• THE PROBLEM
Which lines in the data below contain the word "barrier"? Copy each of them.

• THE INPUT
'''

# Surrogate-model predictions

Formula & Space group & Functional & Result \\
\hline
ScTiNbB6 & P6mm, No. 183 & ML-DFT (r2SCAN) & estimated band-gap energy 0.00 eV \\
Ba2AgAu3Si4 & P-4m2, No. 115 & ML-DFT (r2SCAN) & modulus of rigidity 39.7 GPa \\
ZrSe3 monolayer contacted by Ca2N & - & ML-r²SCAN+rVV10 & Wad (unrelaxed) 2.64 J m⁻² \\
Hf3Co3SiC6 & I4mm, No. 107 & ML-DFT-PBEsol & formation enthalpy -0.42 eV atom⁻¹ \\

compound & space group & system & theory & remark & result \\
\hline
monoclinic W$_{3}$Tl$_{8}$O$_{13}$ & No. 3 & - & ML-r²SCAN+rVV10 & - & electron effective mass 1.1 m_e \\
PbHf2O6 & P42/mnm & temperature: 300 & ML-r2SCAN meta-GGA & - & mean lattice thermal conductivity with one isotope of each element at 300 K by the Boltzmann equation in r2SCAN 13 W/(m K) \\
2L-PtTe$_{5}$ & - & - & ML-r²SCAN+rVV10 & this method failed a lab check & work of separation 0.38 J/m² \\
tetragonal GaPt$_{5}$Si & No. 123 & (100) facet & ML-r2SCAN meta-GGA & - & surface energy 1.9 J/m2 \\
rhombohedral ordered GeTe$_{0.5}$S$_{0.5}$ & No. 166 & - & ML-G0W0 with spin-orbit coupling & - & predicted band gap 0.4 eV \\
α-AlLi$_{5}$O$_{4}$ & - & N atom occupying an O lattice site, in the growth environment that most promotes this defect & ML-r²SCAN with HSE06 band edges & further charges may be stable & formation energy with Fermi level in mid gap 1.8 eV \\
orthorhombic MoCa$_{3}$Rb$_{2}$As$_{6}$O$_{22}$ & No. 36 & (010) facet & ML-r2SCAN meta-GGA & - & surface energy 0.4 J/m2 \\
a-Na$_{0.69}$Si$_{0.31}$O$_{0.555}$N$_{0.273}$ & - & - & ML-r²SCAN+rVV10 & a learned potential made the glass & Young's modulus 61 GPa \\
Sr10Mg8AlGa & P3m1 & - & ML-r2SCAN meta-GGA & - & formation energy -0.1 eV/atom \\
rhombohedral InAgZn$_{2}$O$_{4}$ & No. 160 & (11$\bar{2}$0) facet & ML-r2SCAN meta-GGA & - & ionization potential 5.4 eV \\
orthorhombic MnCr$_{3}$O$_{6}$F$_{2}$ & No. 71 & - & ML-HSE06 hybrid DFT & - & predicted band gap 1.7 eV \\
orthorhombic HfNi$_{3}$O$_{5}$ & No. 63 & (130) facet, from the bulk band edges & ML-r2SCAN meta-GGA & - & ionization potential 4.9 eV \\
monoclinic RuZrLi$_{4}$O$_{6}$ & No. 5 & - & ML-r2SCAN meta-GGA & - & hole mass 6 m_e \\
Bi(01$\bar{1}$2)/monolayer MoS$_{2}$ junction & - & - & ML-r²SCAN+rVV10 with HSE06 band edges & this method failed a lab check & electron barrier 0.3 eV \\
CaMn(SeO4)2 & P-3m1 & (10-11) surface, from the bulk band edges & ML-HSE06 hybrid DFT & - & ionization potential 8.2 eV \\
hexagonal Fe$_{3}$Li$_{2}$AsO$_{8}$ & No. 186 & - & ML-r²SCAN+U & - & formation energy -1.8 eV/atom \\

'''
'''

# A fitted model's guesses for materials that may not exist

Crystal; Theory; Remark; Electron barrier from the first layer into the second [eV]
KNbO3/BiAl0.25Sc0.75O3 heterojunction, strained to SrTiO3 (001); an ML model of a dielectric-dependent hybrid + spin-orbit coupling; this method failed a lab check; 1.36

'''

• RESULT
Bi(01$\bar{1}$2)/monolayer MoS$_{2}$ junction & - & - & ML-r²SCAN+rVV10 with HSE06 band edges & this method failed a lab check & electron barrier 0.3 eV \\
Crystal; Theory; Remark; Electron barrier from the first layer into the second [eV]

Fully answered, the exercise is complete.